Directions for this task >> Go through the records and give the number of lines that include "cell", with nothing else.
── Records to use
First-principles data

La2Ti4O11 (lanthanum titanium oxide) [R3c]; HSE06, on the structure from r²SCAN, of the electrons alone, at long wavelengths; HSE06 birefringence: 0.079; refractive index n (HSE06): 2.315
Sr3BaCs4Sb3AsO12 [P3]; DFT (r2SCAN); phononic thermal conductivity κph parallel to the crystallographic a axis at 300 K from the BTE at the r2SCAN level: 1.41 W/mK; r2SCAN lattice thermal conductivity κL in the b direction at 300 K from the phonon Boltzmann equation: 1.41 W/mK; c-axis κ_lat at 300 K from first-principles Boltzmann transport (r²SCAN): 0.52 W/mK; phonon mean free path at which the normalized cumulative κL reaches 0.5 (BTE with r2SCAN, T = 300 K): 21.3 nm; r2SCAN-BTE orientationally averaged lattice thermal conductivity at 300 K in the isotopically pure limit: 1.12 W/mK; 4ph scattering rate Γ_4ph normalised by the total rate for heat-carrying modes at 300 K (BTE with r2SCAN force constants): 9.8 %
CaLaSn6 intermetallic [Fm-3m]; DFT (r2SCAN); mean atomic volume: 27.3 Å^3/atom
CaTi3In2 intermetallic [P4/mmm]; DFT (r2SCAN); ΔEf: -0.26 eV per atom
TaW intermetallic [Cmmm]; DFT (r2SCAN); mean atomic volume: 16.8 Å^3/atom
LiGe2Br5 [Imm2]; r²SCAN+rVV10; ΔEf: -0.84 eV per atom
Hf3Te2 (hafnium telluride) [I4/mmm]; DFT (r2SCAN); median-to-maximum ratio of the plasma frequencies along the three principal axes: 1; solar absorptivity of a planar surface: 60 %; localized surface plasmon resonance quality factor −ε1/ε2 at 1064 nm: 0.00; reflectivity at 1064 nm: 39 %; difference in reflectivity between polarization directions at a wavelength of 1064 nm: 3 points
CdSrOS [P63mc]; DFT (r2SCAN); mean atomic volume: 21.6 Å^3/atom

According to DFT (r2SCAN), Y<sub>3</sub>NiGe<sub>3</sub> (yttrium nickel germanide) (C2/m) has an average volume per atom of 20.6 Å³ per atom.
According to DFT (r2SCAN), Ba<sub>3</sub>Ru<sub>2</sub>O<sub>9</sub> (barium ruthenium oxide) (R-3c) has a shear modulus G of 31 GPa and a tensile modulus of 83 GPa.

Simulation summary

RbLuSe$_{2}$ (space group No. 194) | r2SCAN+rVV10 | VBM-referenced center of mass of the occupied Se 4p partial DOS -1.71 eV
SrGa$_{2}$As$_{2}$ (space group No. 194) | r2SCAN | VBM-referenced center of mass of the occupied As 4p partial DOS -3.35 eV
KCuPu$_{2}$Te$_{4}$ (space group No. 63) | r2SCAN+rVV10 | VBM-referenced center of mass of the occupied Pu 5f partial DOS -0.97 eV | Te 5s orbital occupancy per atom 1.6 | VBM-referenced center of mass of the occupied Te 5s partial DOS -10.89 eV | Te 5p orbital occupancy per atom 4.5 | VBM-referenced center of mass of the occupied Te 5p partial DOS -2.48 eV
Cs$_{2}$Na$_{2}$NpTe$_{4}$ (space group No. 12) | r2SCAN+rVV10 | VBM-referenced center of mass of the occupied Te 5s partial DOS -9.63 eV | Te 5p orbital occupancy per atom 4.8 | VBM-referenced center of mass of the occupied Te 5p partial DOS -1.05 eV
Cs$_{5}$GaBr$_{6}$ (space group No. 12) | r2SCAN+rVV10 | VBM-referenced center of mass of the occupied Br 4p partial DOS -1.16 eV
Cu4Sn7S16 (space group R3m) | r2SCAN | VBM-referenced center of mass of the occupied S 3p partial DOS -3.76 eV
RbCuPS4 (space group I4/mcm) | r2SCAN+rVV10 | VBM-referenced center of mass of the occupied S 3p partial DOS -3.18 eV
Cs$_{3}$La$_{2}$BiTe$_{6}$ (space group No. 12) | r2SCAN+rVV10 | VBM-referenced center of mass of the occupied Bi 6s partial DOS -10.16 eV | Bi 6p orbital occupancy per atom 2.4 | Te 5s orbital occupancy per atom 1.8 | VBM-referenced center of mass of the occupied Te 5s partial DOS -9.57 eV | Te 5p orbital occupancy per atom 4.8 | VBM-referenced center of mass of the occupied Te 5p partial DOS -1.02 eV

DFT results

According to rMS-RPBEl, MnCrAl (P4/nmm) has a cell volume per atom of 11.9 Å³/atom.
According to optB88-vdW, tetragonal ordered PbSn0.5Ge0.5P2 (I-4, #82) has a cell volume per atom of 26.9 Å³/atom.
────
Response box >> 2